> _Instructions for the task_
Restate word for word the lines of the entries below, starting with the line that holds "Co on α-Ga2O3(0001)" and ending with the line that holds "Mg2PtO4 & Imma, no.", and no others.

** Data listing follows **

Machine-learning estimates for real and hypothetical materials (not calculations):

SeZn5 (Cmmm) | ML-r²SCAN | ε″ (interband, 1.5 eV): 36.3
Au8InGa2 (C2/m) | ML-r²SCAN | imaginary part of the dielectric constant at a wavelength of 633 nm: 19.1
## Ag3Na4K2H9 (No. 42), temperature: 300
ML-r2SCAN meta-GGA results
mean κ_lat at 300 K with no phonon–isotope scattering (r2SCAN phonon BTE): 1.1 W/m·K

## Ge (No. 227), substitutional Al atom (AlGe), in the growth that favours it most
ML-r2SCAN with HSE06 band edges results
remark: further charges may be stable
defect formation energy at mid-gap: 0.1 eV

Estimates, from a fitted model

Table. ML-estimated work function Φ [electron volts].
In0.42TeCr0.42 is 4.68
Ag1 F20 Hg3 Zr3 is 6.12
Ni5 Si3 is 4.90
Cs2 I6 Se1 is 5.05
Fe0.9Ni0.1S1.88 is 4.86
Bi2 Cs2 Mg1 S5 is 4.37
La0.48Ca0.52B6 is 2.79
Ge2 S6 Sn1 is 5.38
Cl1 Tb1 Te1 is 4.63
Br1 I1 N2 S2 Sc4 is 4.72
Ba1 Sn4 is 3.63
Ge2 V1 is 4.64
As2 Cr1 is 4.74
N4 Sb23 is 4.51
Fe2 O12 Se9 is 5.46
Sr3Pd0.3Mn1.7S7 is 4.36
Ga4 Mg1 (space group I4/mmm, tetragonal) is 4.11
Ho2ErSbP2 is 4.13
Al6 Dy3 V2 is 3.85
CH6NGeBr3 is 4.78
Co2Pd3 is 4.79
Cs1 Fe2 N2 is 2.47
As4 Cu1 Na1 Sb3 is 4.42
La0.88Sr0.12MnO3 is 4.40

ML-r2SCAN meta-GGA gives HfYAl2 (Cmmm) an interband ε2 at 1 eV of 30.4.
ML-r2SCAN meta-GGA gives Ba5Er4Ag4 (I4/m) an interband ε2 at 1 eV of 30.6.
ML-r2SCAN meta-GGA predicts that Ca4AuIn3 (Pmm2) has an interband ε2 at 1 eV of 25.8.
ML-r2SCAN meta-GGA predicts that La2IrGa7 (P-4m2) has an interband ε2 at 1 eV of 40.2.
ML-r2SCAN meta-GGA gives Y4PdIn (F-43m) an interband ε2 at 1 eV of 32.5.
ML-r2SCAN meta-GGA gives Hf2GaNi (P4/mmm) an interband ε2 at 1 eV of 36.0.
ML-r2SCAN meta-GGA gives Ca4Mg (C2/m) an interband ε2 at 1 eV of 15.0.
ML-r2SCAN meta-GGA gives Th6Ga10Ni9Ge10 (R3m) an interband ε2 at 1 eV of 30.7.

Predictions of a model fitted to DFT for real and hypothetical materials:

ML molybdenum disulfide/gallium(010) interface by ML-r²SCAN+rVV10 with HSE06 band edges (remark: this method failed a lab check) → Schottky barrier Φ_n 0.53 eV
ML zirconium disulfide/rhodium(110) interface by ML-r²SCAN+rVV10 with HSE06 band edges (remark: this method failed a lab check) → Schottky barrier Φ_n 0.65 eV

formula; symmetry; theory; transverse sound velocity [km s⁻¹]
S4ScTe3; Cmmm, No. 65; ML-r²SCAN+rVV10; 1.88
Mg2GaSb2; P-3m1; ML-r²SCAN+rVV10; 1.55
Ba3Pt2; R-3, No. 148; ML-r²SCAN; 1.28
CaCuTeO5; C2/c; ML-r²SCAN; 2.91
ZrMo3; Immm; ML-r²SCAN; 3.00
Y2Al2Cu; Cmcm, No. 63; ML-r²SCAN; 2.98
TiTaAu; P4/nmm, No. 129; ML-r²SCAN; 2.14
La5AlSi2O13; C2221; ML-r²SCAN; 3.17
Ti3Sn8; C2/m; ML-r²SCAN; 2.46
SrAlPtN3; P2_1, No. 4; ML-r²SCAN; 2.79
Y3Th6Ta8N5; R3m, No. 160; ML-r²SCAN; 2.26
YNi3Sc2; P4/mmm, No. 123; ML-r²SCAN; 2.76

crystal & space group & system & theory & remark & result \\
\hline
Co on α-Ga2O3(0001) & - & - & ML-DFT-r2SCAN & - & interface energy per unit area 2.5 J/m^2 \\
amorphous Ga7Ge32Te24Se37 (at.%) & - & - & ML-DFT-HSE06 & a learned potential made the glass & predicted bandgap energy with band tails omitted 1.6 eV \\
amorphous (La2O3)0.23(Y2O3)0.209(ZrO2)0.317(ZnO)0.245 & - & - & ML-r2SCAN with HSE06's shift & a learned potential made the glass; this method failed a lab check & predicted E_g (Tauc) 5.0 eV \\
Mg2PtO4 & Imma, no. 74 & - & ML-DFT-r2SCAN & - & high-frequency relative permittivity 4.4 \\
amorphous SiO2/HfO2 with an oxide layer of 75% Sc and 25% Te & - & - & ML-DFT-r2SCAN & a learned potential made the glass; this method failed a lab check; the HfO2 is largely crystalline & ΔVt -0.28 V \\
amorphous SiO2/HfO2 with a mixed-oxide dipole layer (75% Ba, 25% Tl) & - & - & ML-DFT-r2SCAN & a learned potential made the glass; this method failed a lab check; the HfO2 is largely crystalline & ΔVt -1.33 V \\
Zn3Fe2Ag6Pd4Au3 & C2/m, no. 12 & - & ML-DFT-r2SCAN & - & predicted bandgap 0.0 eV \\
CaMnFeO4(121) surface & Imma, no. 74 & - & ML-DFT-r2SCAN & - & surface energy σ 0.9 J/m^2 \\
Zr7TcO16 & P1, no. 1 & - & ML-DFT-HSE06 & - & high-frequency relative permittivity 4.8 \\
Rh(001) in contact with corundum-type Al2O3(0001) & - & - & ML-r2SCAN+rVV10 with HSE06 band edges & - & n-type Schottky barrier 5.4 eV \\
Ca2FeAg3 & R-3m, no. 166 & - & ML-DFT-r2SCAN & - & formation energy from the elements -0.1 eV per atom \\
La5ZrAl4RhAu3 & P63/mmc, no. 194 & - & ML-DFT-r2SCAN & - & bulk elastic modulus 75 GPa \\
W(110) in contact with BiOCl(001) & - & - & ML-r2SCAN+rVV10 & this method failed a lab check & ideal work of separation 0.7 J/m^2 \\
Nb2SiAg6S2O8 & P-43n & Ag migration by the vacancy mechanism, charge: 1, path: the easiest & ML-HSE06 on a learned potential's paths & - & migration energy barrier 0.1 eV \\
Ir6Ga2B & Fm-3m & (331) surface & ML-RPBE & - & H adsorption energy (RPBE) -0.5 eV \\
PdSi contact to c-BN(001) & - & - & ML-DFT-r2SCAN & - & interface energy per unit area 3.9 J/m^2 \\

Zr5Mo3N (21-32) surface [P63/mcm, #193] | ML-r2SCAN | work function: 3.5 eV
Ti2AlC2Bi (0001) surface [P63/mmc, #194] | ML-r2SCAN | work function: 4.6 eV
# Machine-learning estimates for materials that may not exist (not first-principles results)

ML-HSE run on Ag3BO3 (R-3c), Sr on Ag's site (remark: further charges may be stable) finished: (+/0) defect level above the top of the valence band = 2.1 eV
ML-HSE run on indium fluoride (InF3) (P-3c1), Sn replacing In (remark: further charges may be stable) finished: (+/0) defect level above the top of the valence band = 5.6 eV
Output of a DFT surrogate (not first-principles results):

NiMoN2 (Amm2) by ML-r2SCAN → bulk modulus 276 GPa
# Estimates from a network trained on simulations

non-crystalline Si0.86Ti0.14O2 | an ML model of a learned potential | mass density ρ_m: 2.27 g/cm³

A fitted model's guesses for materials that may not exist (not simulated directly)

[ML-HSE06] FeTaV2Te10 [Pm]: predicted band gap = 0.00 eV
[ML-GW (G₀W₀@r2SCAN)] NaAgCdSe2 [P2/m]: predicted band gap = 1.57 eV
[ML-HSE06] C13H10ClN3O3 [P-1]: predicted band gap = 3.11 eV
[ML-HSE06] rubidium antimonide [Fm-3m]: predicted band gap = 1.24 eV
[ML-HSEsol] Ir2Te5 [P-1]: predicted band gap = 0.05 eV
[ML-DD-r2SCANH with spin-orbit coupling] ordered Cd0.2Mg0.8O [P3m1]: predicted band gap = 4.04 eV
[ML-HSE06] Gd6Al3Ga2Ni2RhS20 [P-4m2]: predicted band gap = 2.07 eV
[ML-GW (G₀W₀@HSE06)] Y2Si3O9 [P63/mcm]: predicted band gap = 8.24 eV
[ML-HSE06] AuNaRaSiTe4 [Pc]: predicted band gap = 1.71 eV
[ML-HSE06] Cd(NS3)(SH)·H2S [Pbca]: predicted band gap = 3.46 eV
[ML-G0W0 with spin-orbit coupling] In2AlP3 [P21212]: predicted band gap = 2.23 eV
[ML-HSE06] C9H13NO6 [P21]: predicted band gap = 5.58 eV
[ML-HSE06] ScV2SbO9 [C2/c]: predicted band gap = 4.26 eV
[ML-HSE06] La4Zn2Po4Te3O22 [C2/c]: predicted band gap = 3.64 eV
[ML-HSE06] MgSi2As2P [Pna21]: predicted band gap = 1.29 eV
[ML-HSE06] Na6Au2O [Pm]: predicted band gap = 0.00 eV
[ML-HSE06] Ag8Mn8Ga9SbTe24 [I-4m2]: predicted band gap = 0.85 eV
[ML-HSEsol] Na2Ni2NpS4 [C2/m]: predicted band gap = 1.07 eV
[ML-HSE06] Ag4TiTe4 [I-42m]: predicted band gap = 1.60 eV
[ML-HSE06] Nb2Se [P4/nmm]: predicted band gap = 0.00 eV
[ML-HSE06] YAl2Zn19Pd4Pt3 [P-43m]: predicted band gap = 0.00 eV
[ML-HSE06] PtGeS4 [Cmmm]: predicted band gap = 1.25 eV
[ML-HSE06] Sr3Ca11TaBi2Sb8 [P-1]: predicted band gap = 0.71 eV
[ML-HSE06] In2Te [I4/mmm]: predicted band gap = 0.00 eV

Surrogate-model predictions for known or invented materials:

Compound	Symmetry	Theory	Estimated energy band gap [eV]
C₇H₁₁Br₃O	P1̄	ML-r2SCAN+rVV10	3.8
Te3Bi2	Immm	ML-r2SCAN+rVV10	0.3
Ca₃Al₃V₂AgRh₂	Cccm	ML-r2SCAN meta-GGA	0.0
La2Ti5Co6Ga2Sb5	I-4m2	ML-r2SCAN meta-GGA	0.0
Sr₄Ti₄N₇	P4̄2m	ML-r2SCAN meta-GGA	0.0
V₂SiO₆	P1̄	ML-r2SCAN+U	1.0
Co₃RuPd₂	P4mm	ML-r2SCAN meta-GGA	0.0
Ni₅CuP₄	I4̄m2	ML-r2SCAN meta-GGA	0.0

At the ML-r2SCAN+rVV10 with HSE06 band edges level, a Mn substitutional on Y in BiYSe₃ [P2₁/m] (remark: further charges may be stable) shows a transition level above valence band (+1/0) of 0.17 eV.
At the ML-r2SCAN+rVV10 with HSE06 band edges level, Se on As's site in Ba2MgAs2 [Cmc21] (remark: further charges may be stable) shows a transition level above valence band (+1/0) of 1.48 eV.
At the ML-r2SCAN+rVV10 with HSE06 band edges level, a F substitutional on O in aluminum orthoborate (AlBO₃) [C2/m] (remark: further charges may be stable) shows a transition level above valence band (+1/0) of 5.83 eV.
At the ML-r2SCAN+rVV10 with HSE06 band edges level, Br vacancy in K3OBr [Pm-3m] (remark: further charges may be stable) shows a transition level above valence band (+1/0) of 1.14 eV.
According to ML-r2SCAN with HSE06 band edges, the Sc self-interstitial in scandium(III) telluride (Sc₂Te₃) [C2/m] (remark: further charges may be stable) has a transition level above valence band (+1/0) of 0.55 eV.
According to ML-HSE06, Ca on Cs's site in Cs2SiS3 [P-1] (remark: further charges may be stable) has a transition level above valence band (+1/0) of 3.40 eV.
According to ML-DD-RSH-CAM, a Zr substitutional on La in lanthanum(III) selenide (La₂Se₃) [R3̄m] (remark: further charges may be stable) has a transition level above valence band (+1/0) of 2.38 eV.
At the ML-HSE06 level, a La substitutional on Ba in Ba₂OTe [P4/nmm] (remark: further charges may be stable) shows a transition level above valence band (+1/0) of 2.64 eV.
According to ML-r2SCAN+rVV10 with HSE06 band edges, a Sb substitutional on Ge in CdCu₂GeTe₂Se₂ [Fmm2] (remark: further charges may be stable) has a transition level above valence band (+1/0) of 0.46 eV.
At the ML-HSE06 level, a missing O atom in AlGaBiYO₆ [P2₁] (remark: further charges may be stable) shows a transition level above valence band (+1/0) of 2.88 eV.
According to ML-DD-RSH-CAM, a missing N atom in VSr₂N₃ [C2/c] (remark: further charges may be stable) has a transition level above valence band (+1/0) of 2.29 eV.
According to ML-r2SCAN with HSE06 band edges, a Pb substitutional on Cd in CdSiAsP [I2₁2₁2₁] (remark: further charges may be stable) has a transition level above valence band (+1/0) of 0.76 eV.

At the ML-r2SCAN level, YAg2F6 (C2/m, monoclinic) shows a predicted band gap of 0.0 eV.
According to ML-r²SCAN+rVV10, Sc4NiPt2 (I4/mmm, tetragonal) has a predicted band gap of 0.0 eV.
According to ML-r²SCAN+U, GaSnP3O11 (R-3c, rhombohedral) has a predicted band gap of 4.4 eV.
According to ML-r²SCAN+rVV10, Y5MnTl2Ag2Te5 (I4/mmm, tetragonal) has a predicted band gap of 0.0 eV.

ML estimates

Zn4FeSe5 [R3m, no. 160], at 300 K by ML-r2SCAN+rVV10 → isotopically pure lattice thermal conductivity 13 W/(m K)
NaBaBS3 [P21/c, no. 14], at 300 K by ML-DFT (r2SCAN) → isotopically pure lattice thermal conductivity 0.7 W/(m K)
Mg2OTe [Pmmn, no. 59], at 300 K by ML-DFT (r2SCAN) → isotopically pure lattice thermal conductivity 5 W/(m K)
KMgGaP2 [P3m1, no. 156], temperature: 300 by ML-DFT (r2SCAN) → mean lattice thermal conductivity with one isotope of each element at 300 K by the Boltzmann equation in r2SCAN 5 W/(m K)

Neural-network predictions.

TiN(110)/monolayer PbI2; ML-r2SCAN+rVV10; unrelaxed W_sep 1.61 J m-2
Cr(110)/monolayer HfSe2; ML-r2SCAN+rVV10; unrelaxed W_sep 1.88 J m-2
Pd(111)/monolayer PbI2; ML-r2SCAN+rVV10; unrelaxed W_sep 1.11 J m-2
monolayer phosphorene on ZrSiSe; ML-r2SCAN+rVV10; unrelaxed W_sep 0.30 J m-2
Ni(111)/monolayer PtSe2; ML-r2SCAN+rVV10; unrelaxed W_sep 1.63 J m-2
ZrSiTe/monolayer GeSe; ML-r2SCAN+rVV10; unrelaxed W_sep 0.33 J m-2
monolayer SnO on Re(0001); ML-r2SCAN+rVV10; unrelaxed W_sep 1.65 J m-2
monolayer ZrS2 on Hf(0001); ML-r2SCAN+rVV10; unrelaxed W_sep 3.24 J m-2
IrTe2/monolayer BiOBr; ML-r2SCAN+rVV10; unrelaxed W_sep 0.23 J m-2
monolayer α-In2Se3 (octahedral In down) on PdTe2; ML-r2SCAN+rVV10; unrelaxed W_sep 0.33 J m-2
Cu3Au(111)/monolayer PdSe2; ML-r2SCAN+rVV10; unrelaxed W_sep 1.46 J m-2
Ca2N/monolayer HfS2; ML-r2SCAN+rVV10; unrelaxed W_sep 2.13 J m-2
ZrC(100)/monolayer GaS; ML-r2SCAN+rVV10; unrelaxed W_sep 0.50 J m-2
monolayer HfS2 on NiTe2; ML-r2SCAN+rVV10; unrelaxed W_sep 0.28 J m-2
TiSe2/monolayer MoSe2; ML-r2SCAN+rVV10; unrelaxed W_sep 0.28 J m-2
PtTe/monolayer MoSe2; ML-r2SCAN+rVV10; unrelaxed W_sep 0.33 J m-2
TiN(110)/monolayer MoSi2N4; ML-r2SCAN+rVV10; unrelaxed W_sep 0.76 J m-2
monolayer ZrSe2 on CuZn(110); ML-r2SCAN+rVV10; unrelaxed W_sep 0.69 J m-2
Au(100)/monolayer ZrS3; ML-r2SCAN+rVV10; unrelaxed W_sep 0.63 J m-2
monolayer PbI2 on ZrSiSe; ML-r2SCAN+rVV10; unrelaxed W_sep 0.21 J m-2
monolayer antimonene on Tl(10-10); ML-r2SCAN+rVV10; unrelaxed W_sep 0.44 J m-2
monolayer GaS on Pd(111); ML-r2SCAN+rVV10; unrelaxed W_sep 1.16 J m-2
Y(0001)/monolayer Bi2Se3; ML-r2SCAN+rVV10; unrelaxed W_sep 5.33 J m-2
Pb(111)/monolayer HfS2; ML-r2SCAN+rVV10; unrelaxed W_sep 0.48 J m-2
graphite/monolayer BiOCl; ML-r2SCAN+rVV10; unrelaxed W_sep 0.25 J m-2
Pt(100)/monolayer BiOI; ML-r2SCAN+rVV10; unrelaxed W_sep 0.97 J m-2
TiN(100)/monolayer BiOCl; ML-r2SCAN+rVV10; unrelaxed W_sep 0.55 J m-2
Bi(01-12)/monolayer Bi2Se3; ML-r2SCAN+rVV10; unrelaxed W_sep 0.35 J m-2
Ag(100)/monolayer GeSe; ML-r2SCAN+rVV10; unrelaxed W_sep 0.91 J m-2
Rh(111)/monolayer GeSe; ML-r2SCAN+rVV10; unrelaxed W_sep 2.42 J m-2
NiTe2/monolayer phosphorene; ML-r2SCAN+rVV10; unrelaxed W_sep 0.34 J m-2
TaS2/monolayer MoSi2N4; ML-r2SCAN+rVV10; unrelaxed W_sep 0.32 J m-2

# ML estimates for possibly hypothetical materials (not simulated directly)

Formula; Space group; Functional; ε(0)
Gd3AlO6; No. 36; ML-r2SCAN+U, with HSE06's ε∞; 14
CsBiMoSe5; C2/c; ML-r2SCAN; 23
CaClO3F·2H2O; P-1; ML-r2SCAN and r2SCAN+rVV10; 5.3
SbAs2S4; P1; ML-r2SCAN and r2SCAN+rVV10; 16
CeSiGdO5; No. 144; ML-r2SCAN+U and HSE06; 15
Ca2ScTaO6; Fm-3m; ML-r2SCAN; 61
BaGa2GeS6; No. 1; ML-r2SCAN and r2SCAN+rVV10; 13
LaNiGeO5; No. 2; ML-r2SCAN+U and HSE06; 15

** End of Data listing **

> _Task output_
Co on α-Ga2O3(0001) & - & - & ML-DFT-r2SCAN & - & interface energy per unit area 2.5 J/m^2 \\
amorphous Ga7Ge32Te24Se37 (at.%) & - & - & ML-DFT-HSE06 & a learned potential made the glass & predicted bandgap energy with band tails omitted 1.6 eV \\
amorphous (La2O3)0.23(Y2O3)0.209(ZrO2)0.317(ZnO)0.245 & - & - & ML-r2SCAN with HSE06's shift & a learned potential made the glass; this method failed a lab check & predicted E_g (Tauc) 5.0 eV \\
Mg2PtO4 & Imma, no. 74 & - & ML-DFT-r2SCAN & - & high-frequency relative permittivity 4.4 \\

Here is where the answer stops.